Scan the lines below and report each one containing "formation" by copying it.

====

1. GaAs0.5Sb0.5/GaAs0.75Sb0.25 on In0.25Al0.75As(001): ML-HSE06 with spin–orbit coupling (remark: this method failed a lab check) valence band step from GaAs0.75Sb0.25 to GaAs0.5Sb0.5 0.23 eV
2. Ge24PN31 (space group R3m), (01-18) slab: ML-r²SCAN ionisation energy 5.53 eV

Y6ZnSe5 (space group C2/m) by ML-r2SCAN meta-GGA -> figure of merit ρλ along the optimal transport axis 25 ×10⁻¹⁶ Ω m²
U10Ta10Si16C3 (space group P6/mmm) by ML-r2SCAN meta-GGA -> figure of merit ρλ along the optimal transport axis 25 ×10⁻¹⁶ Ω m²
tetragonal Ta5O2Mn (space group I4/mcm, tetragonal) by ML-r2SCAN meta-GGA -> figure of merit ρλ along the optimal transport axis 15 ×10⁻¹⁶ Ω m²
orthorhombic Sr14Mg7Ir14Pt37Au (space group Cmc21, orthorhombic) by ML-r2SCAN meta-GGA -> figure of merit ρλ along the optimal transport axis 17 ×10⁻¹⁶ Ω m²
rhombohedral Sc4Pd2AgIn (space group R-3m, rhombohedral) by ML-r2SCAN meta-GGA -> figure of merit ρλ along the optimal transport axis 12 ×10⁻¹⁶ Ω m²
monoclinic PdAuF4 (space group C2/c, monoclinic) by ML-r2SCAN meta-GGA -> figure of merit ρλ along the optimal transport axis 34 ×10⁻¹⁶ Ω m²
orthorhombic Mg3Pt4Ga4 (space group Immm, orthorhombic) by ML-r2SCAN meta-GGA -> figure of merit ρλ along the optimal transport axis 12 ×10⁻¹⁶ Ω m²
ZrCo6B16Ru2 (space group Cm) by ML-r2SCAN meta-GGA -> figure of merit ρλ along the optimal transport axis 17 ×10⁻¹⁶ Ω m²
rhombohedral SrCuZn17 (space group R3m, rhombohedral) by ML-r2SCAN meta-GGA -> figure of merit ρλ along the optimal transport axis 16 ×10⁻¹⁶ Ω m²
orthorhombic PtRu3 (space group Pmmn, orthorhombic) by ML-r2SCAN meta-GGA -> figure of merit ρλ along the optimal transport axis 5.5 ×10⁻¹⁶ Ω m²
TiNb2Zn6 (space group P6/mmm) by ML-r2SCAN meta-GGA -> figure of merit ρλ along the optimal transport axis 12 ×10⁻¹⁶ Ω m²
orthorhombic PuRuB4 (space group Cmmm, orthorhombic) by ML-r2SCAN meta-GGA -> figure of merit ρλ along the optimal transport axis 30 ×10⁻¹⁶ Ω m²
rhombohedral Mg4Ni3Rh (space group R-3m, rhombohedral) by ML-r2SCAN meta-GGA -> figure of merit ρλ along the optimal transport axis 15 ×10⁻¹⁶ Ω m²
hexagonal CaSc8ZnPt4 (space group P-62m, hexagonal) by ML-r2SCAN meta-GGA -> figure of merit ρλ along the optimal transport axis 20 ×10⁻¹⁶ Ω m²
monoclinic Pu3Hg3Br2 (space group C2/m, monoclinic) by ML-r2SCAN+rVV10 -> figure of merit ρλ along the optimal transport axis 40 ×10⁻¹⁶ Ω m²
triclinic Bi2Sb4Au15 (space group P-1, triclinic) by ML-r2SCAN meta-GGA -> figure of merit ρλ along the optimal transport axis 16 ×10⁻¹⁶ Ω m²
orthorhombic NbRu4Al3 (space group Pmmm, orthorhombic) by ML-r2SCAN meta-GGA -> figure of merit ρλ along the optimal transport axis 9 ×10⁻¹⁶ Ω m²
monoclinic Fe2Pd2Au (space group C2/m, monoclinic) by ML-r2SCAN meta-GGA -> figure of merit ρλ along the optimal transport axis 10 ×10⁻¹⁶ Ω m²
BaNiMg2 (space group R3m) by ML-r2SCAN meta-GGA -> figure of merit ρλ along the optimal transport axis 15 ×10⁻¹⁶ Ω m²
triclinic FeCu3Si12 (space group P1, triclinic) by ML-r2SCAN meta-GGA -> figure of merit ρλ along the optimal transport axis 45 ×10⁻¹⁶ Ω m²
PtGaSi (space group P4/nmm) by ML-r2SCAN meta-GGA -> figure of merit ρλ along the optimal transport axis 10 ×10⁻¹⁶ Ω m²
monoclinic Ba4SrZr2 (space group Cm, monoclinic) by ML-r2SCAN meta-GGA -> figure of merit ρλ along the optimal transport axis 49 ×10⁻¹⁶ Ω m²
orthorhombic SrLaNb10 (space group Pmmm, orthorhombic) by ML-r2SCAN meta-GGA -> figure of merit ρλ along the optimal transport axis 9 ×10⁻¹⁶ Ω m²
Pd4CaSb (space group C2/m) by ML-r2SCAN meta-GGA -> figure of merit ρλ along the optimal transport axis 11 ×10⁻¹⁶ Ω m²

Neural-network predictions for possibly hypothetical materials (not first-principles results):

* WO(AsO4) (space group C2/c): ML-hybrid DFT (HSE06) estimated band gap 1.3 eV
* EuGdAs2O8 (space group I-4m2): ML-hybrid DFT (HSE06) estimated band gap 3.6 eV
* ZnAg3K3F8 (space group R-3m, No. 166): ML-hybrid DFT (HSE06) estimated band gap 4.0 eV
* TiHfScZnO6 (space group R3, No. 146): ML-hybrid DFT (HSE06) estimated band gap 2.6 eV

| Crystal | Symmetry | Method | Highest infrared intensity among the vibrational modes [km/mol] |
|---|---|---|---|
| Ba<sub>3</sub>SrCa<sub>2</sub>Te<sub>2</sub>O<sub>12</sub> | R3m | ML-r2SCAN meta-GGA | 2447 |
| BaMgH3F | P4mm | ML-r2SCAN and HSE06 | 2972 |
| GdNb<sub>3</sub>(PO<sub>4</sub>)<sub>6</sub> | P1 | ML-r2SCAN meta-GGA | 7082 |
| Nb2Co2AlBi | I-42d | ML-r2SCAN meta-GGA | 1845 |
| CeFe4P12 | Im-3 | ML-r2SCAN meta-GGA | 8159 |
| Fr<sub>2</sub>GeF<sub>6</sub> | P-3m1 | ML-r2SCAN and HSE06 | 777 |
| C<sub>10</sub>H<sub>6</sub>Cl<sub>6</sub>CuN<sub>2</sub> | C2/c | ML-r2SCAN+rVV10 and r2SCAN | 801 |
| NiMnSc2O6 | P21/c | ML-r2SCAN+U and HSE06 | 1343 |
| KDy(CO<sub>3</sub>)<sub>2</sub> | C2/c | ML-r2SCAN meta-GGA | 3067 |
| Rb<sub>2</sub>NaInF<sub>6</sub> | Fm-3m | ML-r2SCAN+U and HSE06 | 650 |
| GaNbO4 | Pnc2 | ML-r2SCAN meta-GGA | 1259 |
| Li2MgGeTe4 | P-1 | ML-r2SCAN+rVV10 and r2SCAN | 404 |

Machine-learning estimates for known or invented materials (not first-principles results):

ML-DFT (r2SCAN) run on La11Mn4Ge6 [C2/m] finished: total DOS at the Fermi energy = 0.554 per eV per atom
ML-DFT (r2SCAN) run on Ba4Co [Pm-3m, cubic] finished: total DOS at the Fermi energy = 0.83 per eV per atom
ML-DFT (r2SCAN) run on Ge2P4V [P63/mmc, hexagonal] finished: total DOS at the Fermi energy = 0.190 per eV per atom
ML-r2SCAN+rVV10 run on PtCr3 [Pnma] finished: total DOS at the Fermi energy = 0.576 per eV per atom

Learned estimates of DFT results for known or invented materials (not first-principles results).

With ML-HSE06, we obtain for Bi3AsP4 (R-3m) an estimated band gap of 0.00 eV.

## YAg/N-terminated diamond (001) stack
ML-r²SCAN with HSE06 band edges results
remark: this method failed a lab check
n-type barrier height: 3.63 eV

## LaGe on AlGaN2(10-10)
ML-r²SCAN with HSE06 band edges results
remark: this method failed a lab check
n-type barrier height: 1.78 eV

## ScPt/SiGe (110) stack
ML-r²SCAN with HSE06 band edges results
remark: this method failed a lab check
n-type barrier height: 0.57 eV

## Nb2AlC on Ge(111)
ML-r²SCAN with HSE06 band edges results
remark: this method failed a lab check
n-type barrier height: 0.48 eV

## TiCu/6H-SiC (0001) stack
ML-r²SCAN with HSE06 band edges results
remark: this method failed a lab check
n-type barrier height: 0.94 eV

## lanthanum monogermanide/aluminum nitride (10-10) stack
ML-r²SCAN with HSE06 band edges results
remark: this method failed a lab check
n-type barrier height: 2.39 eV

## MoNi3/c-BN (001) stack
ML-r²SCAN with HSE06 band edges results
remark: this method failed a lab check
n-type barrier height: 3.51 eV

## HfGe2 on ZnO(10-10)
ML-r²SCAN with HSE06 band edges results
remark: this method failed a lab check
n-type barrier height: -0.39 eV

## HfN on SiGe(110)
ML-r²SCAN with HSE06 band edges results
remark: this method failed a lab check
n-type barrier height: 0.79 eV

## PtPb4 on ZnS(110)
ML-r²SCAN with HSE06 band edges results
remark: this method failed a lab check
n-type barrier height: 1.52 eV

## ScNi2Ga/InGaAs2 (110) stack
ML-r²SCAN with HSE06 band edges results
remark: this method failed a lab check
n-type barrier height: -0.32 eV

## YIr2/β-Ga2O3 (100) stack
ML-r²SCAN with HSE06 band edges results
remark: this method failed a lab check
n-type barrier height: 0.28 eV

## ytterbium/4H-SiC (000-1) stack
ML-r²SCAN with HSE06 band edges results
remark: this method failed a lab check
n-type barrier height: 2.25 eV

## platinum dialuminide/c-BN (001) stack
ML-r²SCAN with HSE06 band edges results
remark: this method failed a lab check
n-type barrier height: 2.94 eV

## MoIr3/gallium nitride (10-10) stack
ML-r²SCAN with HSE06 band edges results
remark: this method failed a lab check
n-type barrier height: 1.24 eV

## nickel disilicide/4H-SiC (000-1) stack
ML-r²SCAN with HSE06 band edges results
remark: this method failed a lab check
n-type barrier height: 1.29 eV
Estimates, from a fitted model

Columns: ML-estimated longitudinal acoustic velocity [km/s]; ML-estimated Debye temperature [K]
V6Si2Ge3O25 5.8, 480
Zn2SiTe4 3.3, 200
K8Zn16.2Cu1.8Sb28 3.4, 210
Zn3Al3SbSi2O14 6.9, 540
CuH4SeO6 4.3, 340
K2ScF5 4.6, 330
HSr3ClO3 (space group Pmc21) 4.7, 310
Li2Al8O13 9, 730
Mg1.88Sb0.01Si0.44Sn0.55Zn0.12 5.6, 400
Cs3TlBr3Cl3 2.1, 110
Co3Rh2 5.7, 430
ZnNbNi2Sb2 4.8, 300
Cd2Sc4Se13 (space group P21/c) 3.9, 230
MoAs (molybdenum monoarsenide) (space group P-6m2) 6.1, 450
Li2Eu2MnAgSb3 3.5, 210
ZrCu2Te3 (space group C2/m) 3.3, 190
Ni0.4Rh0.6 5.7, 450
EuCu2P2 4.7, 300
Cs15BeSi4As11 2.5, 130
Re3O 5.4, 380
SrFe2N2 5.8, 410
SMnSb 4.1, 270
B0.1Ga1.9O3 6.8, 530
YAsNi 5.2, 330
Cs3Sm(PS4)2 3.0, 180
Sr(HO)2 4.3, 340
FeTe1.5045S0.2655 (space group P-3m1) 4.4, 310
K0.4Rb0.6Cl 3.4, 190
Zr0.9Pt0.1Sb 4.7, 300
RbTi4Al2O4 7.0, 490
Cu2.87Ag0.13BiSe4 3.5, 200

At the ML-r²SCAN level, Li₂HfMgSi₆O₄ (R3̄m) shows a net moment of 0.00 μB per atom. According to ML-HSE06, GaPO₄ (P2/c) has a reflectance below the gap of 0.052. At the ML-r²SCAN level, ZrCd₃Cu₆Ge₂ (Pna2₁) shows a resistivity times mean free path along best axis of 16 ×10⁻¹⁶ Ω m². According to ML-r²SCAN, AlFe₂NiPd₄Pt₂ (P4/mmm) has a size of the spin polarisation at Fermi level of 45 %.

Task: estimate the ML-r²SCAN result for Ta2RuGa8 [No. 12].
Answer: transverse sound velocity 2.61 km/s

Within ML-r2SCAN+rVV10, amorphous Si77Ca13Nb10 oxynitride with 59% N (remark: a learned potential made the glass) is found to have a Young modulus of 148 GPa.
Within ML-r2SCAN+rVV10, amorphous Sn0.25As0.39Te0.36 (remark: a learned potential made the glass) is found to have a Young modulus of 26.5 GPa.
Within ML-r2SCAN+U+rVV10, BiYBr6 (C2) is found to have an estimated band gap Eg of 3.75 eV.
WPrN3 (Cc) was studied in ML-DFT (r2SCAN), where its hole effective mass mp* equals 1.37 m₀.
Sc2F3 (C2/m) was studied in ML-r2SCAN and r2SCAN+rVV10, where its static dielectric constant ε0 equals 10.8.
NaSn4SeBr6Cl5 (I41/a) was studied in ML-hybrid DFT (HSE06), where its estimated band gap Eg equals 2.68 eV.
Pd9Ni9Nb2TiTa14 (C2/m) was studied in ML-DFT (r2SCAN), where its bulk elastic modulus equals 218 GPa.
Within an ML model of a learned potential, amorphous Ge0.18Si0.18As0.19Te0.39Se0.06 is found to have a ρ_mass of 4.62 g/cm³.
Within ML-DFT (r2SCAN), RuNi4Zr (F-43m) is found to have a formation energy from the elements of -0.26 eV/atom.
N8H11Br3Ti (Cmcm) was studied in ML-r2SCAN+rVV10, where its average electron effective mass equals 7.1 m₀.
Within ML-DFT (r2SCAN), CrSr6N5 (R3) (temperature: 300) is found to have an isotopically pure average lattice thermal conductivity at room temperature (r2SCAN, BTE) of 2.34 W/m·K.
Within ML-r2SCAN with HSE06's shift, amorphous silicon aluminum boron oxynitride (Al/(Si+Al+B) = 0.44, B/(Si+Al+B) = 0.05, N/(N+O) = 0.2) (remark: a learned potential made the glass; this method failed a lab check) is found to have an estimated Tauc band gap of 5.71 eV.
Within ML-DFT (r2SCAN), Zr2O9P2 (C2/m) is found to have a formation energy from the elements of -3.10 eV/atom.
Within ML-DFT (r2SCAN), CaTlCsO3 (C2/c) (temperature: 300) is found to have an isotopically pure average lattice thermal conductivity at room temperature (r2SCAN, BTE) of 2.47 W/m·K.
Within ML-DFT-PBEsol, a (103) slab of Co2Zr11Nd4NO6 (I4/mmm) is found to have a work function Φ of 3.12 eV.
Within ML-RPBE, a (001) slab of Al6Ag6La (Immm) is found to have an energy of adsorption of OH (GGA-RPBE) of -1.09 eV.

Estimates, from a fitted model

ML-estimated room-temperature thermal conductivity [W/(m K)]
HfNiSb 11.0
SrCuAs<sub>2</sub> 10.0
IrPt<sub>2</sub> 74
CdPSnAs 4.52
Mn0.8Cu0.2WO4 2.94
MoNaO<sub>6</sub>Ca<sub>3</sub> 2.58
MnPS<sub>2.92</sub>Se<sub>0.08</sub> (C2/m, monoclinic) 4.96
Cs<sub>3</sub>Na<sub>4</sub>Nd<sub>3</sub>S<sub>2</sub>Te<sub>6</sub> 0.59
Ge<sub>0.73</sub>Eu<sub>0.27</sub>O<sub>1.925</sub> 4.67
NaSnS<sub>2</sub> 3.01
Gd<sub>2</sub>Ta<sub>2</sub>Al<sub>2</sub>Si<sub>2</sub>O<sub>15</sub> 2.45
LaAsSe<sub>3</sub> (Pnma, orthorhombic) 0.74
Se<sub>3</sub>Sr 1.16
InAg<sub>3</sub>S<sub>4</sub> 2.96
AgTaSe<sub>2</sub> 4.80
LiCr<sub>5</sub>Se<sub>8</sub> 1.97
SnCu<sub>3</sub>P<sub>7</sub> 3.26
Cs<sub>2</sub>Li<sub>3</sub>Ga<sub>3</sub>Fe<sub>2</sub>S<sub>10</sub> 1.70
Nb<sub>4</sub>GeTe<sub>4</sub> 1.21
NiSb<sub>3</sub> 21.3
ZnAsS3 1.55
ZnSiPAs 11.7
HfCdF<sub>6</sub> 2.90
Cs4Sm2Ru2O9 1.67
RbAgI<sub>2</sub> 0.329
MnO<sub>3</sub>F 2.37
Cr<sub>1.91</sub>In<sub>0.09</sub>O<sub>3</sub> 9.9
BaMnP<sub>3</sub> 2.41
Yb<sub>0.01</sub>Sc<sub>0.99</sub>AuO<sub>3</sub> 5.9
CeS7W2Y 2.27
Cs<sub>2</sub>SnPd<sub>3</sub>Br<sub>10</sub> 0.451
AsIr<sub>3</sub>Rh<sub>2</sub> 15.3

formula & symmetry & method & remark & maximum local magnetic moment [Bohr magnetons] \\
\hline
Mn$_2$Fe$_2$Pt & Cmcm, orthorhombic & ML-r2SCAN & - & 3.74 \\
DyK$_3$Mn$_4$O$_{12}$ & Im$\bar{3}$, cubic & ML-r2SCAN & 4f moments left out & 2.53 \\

====

* RESULT FOR THIS EXERCISE
Within ML-DFT (r2SCAN), RuNi4Zr (F-43m) is found to have a formation energy from the elements of -0.26 eV/atom.
Within ML-DFT (r2SCAN), Zr2O9P2 (C2/m) is found to have a formation energy from the elements of -3.10 eV/atom.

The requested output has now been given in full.